Where the listing below reaches the line containing "With r2SCAN meta-GGA, we", start writing out lines exactly, and stop once the line containing "Calculations on GaP" has been written.

* * * * * * *

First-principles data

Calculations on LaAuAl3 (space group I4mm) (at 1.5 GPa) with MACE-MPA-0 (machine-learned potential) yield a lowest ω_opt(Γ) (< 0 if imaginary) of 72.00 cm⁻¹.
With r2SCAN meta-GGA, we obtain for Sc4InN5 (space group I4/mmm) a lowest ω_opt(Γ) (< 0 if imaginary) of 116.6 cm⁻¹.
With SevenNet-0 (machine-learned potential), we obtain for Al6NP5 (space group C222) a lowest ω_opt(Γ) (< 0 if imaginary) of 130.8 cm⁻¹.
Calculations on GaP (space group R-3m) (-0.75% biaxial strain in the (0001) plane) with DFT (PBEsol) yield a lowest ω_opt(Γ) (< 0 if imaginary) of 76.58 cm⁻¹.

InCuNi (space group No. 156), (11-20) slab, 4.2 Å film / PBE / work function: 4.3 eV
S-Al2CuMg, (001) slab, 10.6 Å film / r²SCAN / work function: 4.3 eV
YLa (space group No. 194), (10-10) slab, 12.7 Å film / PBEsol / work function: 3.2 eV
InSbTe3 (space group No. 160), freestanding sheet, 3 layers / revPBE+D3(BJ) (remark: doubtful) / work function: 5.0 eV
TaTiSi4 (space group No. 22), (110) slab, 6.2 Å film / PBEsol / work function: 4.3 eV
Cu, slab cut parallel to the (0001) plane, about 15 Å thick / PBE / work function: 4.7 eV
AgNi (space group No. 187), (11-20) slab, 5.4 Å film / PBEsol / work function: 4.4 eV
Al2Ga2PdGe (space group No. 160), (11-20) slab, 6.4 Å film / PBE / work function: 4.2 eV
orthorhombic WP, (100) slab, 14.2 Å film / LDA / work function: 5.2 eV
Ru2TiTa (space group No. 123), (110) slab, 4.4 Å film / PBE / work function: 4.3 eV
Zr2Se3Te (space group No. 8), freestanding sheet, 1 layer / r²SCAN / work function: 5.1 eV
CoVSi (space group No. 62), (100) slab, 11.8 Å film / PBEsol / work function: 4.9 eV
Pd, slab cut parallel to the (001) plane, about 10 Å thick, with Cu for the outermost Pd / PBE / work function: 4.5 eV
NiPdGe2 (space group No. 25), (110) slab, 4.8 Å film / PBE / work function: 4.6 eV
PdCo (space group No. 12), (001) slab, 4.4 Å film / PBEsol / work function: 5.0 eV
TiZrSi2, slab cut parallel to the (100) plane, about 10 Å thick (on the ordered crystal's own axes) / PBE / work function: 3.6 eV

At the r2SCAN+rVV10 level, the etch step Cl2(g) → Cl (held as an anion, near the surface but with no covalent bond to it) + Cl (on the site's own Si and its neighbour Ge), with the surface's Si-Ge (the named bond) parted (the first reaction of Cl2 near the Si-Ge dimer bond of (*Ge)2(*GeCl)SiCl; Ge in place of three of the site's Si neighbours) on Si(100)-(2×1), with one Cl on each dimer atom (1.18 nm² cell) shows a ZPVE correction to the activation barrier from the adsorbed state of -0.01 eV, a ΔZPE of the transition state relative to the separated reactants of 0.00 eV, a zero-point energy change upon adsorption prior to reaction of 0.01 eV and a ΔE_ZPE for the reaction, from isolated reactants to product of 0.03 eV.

* * * * * * *

Written solution ▸
With r2SCAN meta-GGA, we obtain for Sc4InN5 (space group I4/mmm) a lowest ω_opt(Γ) (< 0 if imaginary) of 116.6 cm⁻¹.
With SevenNet-0 (machine-learned potential), we obtain for Al6NP5 (space group C222) a lowest ω_opt(Γ) (< 0 if imaginary) of 130.8 cm⁻¹.
Calculations on GaP (space group R-3m) (-0.75% biaxial strain in the (0001) plane) with DFT (PBEsol) yield a lowest ω_opt(Γ) (< 0 if imaginary) of 76.58 cm⁻¹.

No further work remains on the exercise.